Starting at the first line and ending at the last, output the data exactly.

====== SOURCE MATERIAL ======

Simulation summary

| formula | space group | case | functional | remark | formation energy [eV] |
|---|---|---|---|---|---|
| monoclinic HfPt4In intermetallic | P21/m | neutral interstitial argon, relative to the pure elements, supercell of 24 atoms | DFT-PBEsol | - | 5.54 |
| CaLaNi4Ge2 | P-6m2 | neutral Ca-on-La antisite, 32-atom cell, from the pure elements | DFT (r2SCAN) | - | 0.36 |
| monoclinic Ge7S2Se2Te3 | Cm | neutral vacant selenium site (site 2 of 2), relative to the pure elements, supercell of 56 atoms | DFT-PBEsol | - | 2.57 |
| monoclinic AlAs5In7Sb3 | Pm | neutral indium interstitial, relative to the pure elements, supercell of 32 atoms | DFT-PBEsol | doubtful | 2.03 |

======

**RESULT OF THE EXERCISE**
Simulation summary

| formula | space group | case | functional | remark | formation energy [eV] |
|---|---|---|---|---|---|
| monoclinic HfPt4In intermetallic | P21/m | neutral interstitial argon, relative to the pure elements, supercell of 24 atoms | DFT-PBEsol | - | 5.54 |
| CaLaNi4Ge2 | P-6m2 | neutral Ca-on-La antisite, 32-atom cell, from the pure elements | DFT (r2SCAN) | - | 0.36 |
| monoclinic Ge7S2Se2Te3 | Cm | neutral vacant selenium site (site 2 of 2), relative to the pure elements, supercell of 56 atoms | DFT-PBEsol | - | 2.57 |
| monoclinic AlAs5In7Sb3 | Pm | neutral indium interstitial, relative to the pure elements, supercell of 32 atoms | DFT-PBEsol | doubtful | 2.03 |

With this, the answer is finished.